WORK INSTRUCTIONS ▸
Gather every line from the entries below that includes "Task".

------------------------------------------------------------

Computed values

Task: estimate the DFT-r2SCAN result for B<sub>4</sub>As<sub>3</sub>P (space group Pmn2<sub>1</sub>).
Answer: incompressibility 148 GPa

Task: estimate the r2SCAN+rVV10 result for Ag<sub>3</sub>PTe<sub>4</sub> (space group Pmn2<sub>1</sub>).
Answer: incompressibility 41 GPa

Q: What does DFT-PBEsol give for Nb<sub>5</sub>N<sub>6</sub> (space group P6<sub>3</sub>/mcm)?
A: The incompressibility is 294 GPa.

Task: estimate the DFT-r2SCAN result for Fe<sub>3</sub>Ni<sub>2</sub> (space group I4/mmm).
Answer: incompressibility 182 GPa
Experiment gives Fe0.60Ni0.40 (alloy, Fm-3m) a bulk modulus of 129 GPa (paramagnetic-state modulus).

Q: What does DFT-r2SCAN give for NbCu<sub>7</sub> (space group Fm-3m)?
A: The incompressibility is 152 GPa.

Task: estimate the r2SCAN+D4 result for HfSiTe (space group I4/mmm).
Answer: incompressibility 49 GPa

Q: What does DFT-PBEsol give for LaRu<sub>2</sub>Ga<sub>2</sub>B (space group P4/mmm)?
A: The incompressibility is 152 GPa.

Task: estimate the DFT-PBEsol result for Mg<sub>2</sub>Ni<sub>9</sub>Ge<sub>7</sub> (space group P-3m1).
Answer: incompressibility 136 GPa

DFT results

RPBE//rev-vdW-DF2 run on formation of Al(CH3)2* and CH3* from Al(CH3)3* on the Al/Sc-terminated (111) facet of Al3Sc already carrying 10.3 Sc adatoms per nm², 1.16 nm² cell (remark: the barrier may be too high, as the path starts above the reactants' lowest state) finished: apparent activation barrier, referenced to the gas-phase reactant = -1.01 eV, ΔE_a,app (covered − clean), with gas-phase reference states = -1.12 eV
B2GP-PLYP-D3(BJ)//ωB97X-D3(BJ) run on dissociative attachment of a free electron to Si(O)H (gas phase, products SiH⁻ and O) (remark: not checked against measurements) finished: thermodynamic threshold energy at 0 K = 4.87 eV
rev-vdW-DF2 run on single O-for-Si substitution 3.4 Å under the mixed Si–Ti termination of TiSi(210), axes b < c < a, O relaxes off the site (remark: this method missed its lab check on pure metals) finished: E_f(O_Si) referenced to H2O(g) − H2(g) and solid Si = 0.06 eV, segregation energy ΔE_seg referenced to a like site 5.0 Å beneath the surface (negative values favour this site) = -0.36 eV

------------------------------------------------------------

PROBLEM SOLUTION ▸
Task: estimate the DFT-r2SCAN result for B<sub>4</sub>As<sub>3</sub>P (space group Pmn2<sub>1</sub>).
Task: estimate the r2SCAN+rVV10 result for Ag<sub>3</sub>PTe<sub>4</sub> (space group Pmn2<sub>1</sub>).
Task: estimate the DFT-r2SCAN result for Fe<sub>3</sub>Ni<sub>2</sub> (space group I4/mmm).
Task: estimate the r2SCAN+D4 result for HfSiTe (space group I4/mmm).
Task: estimate the DFT-PBEsol result for Mg<sub>2</sub>Ni<sub>9</sub>Ge<sub>7</sub> (space group P-3m1).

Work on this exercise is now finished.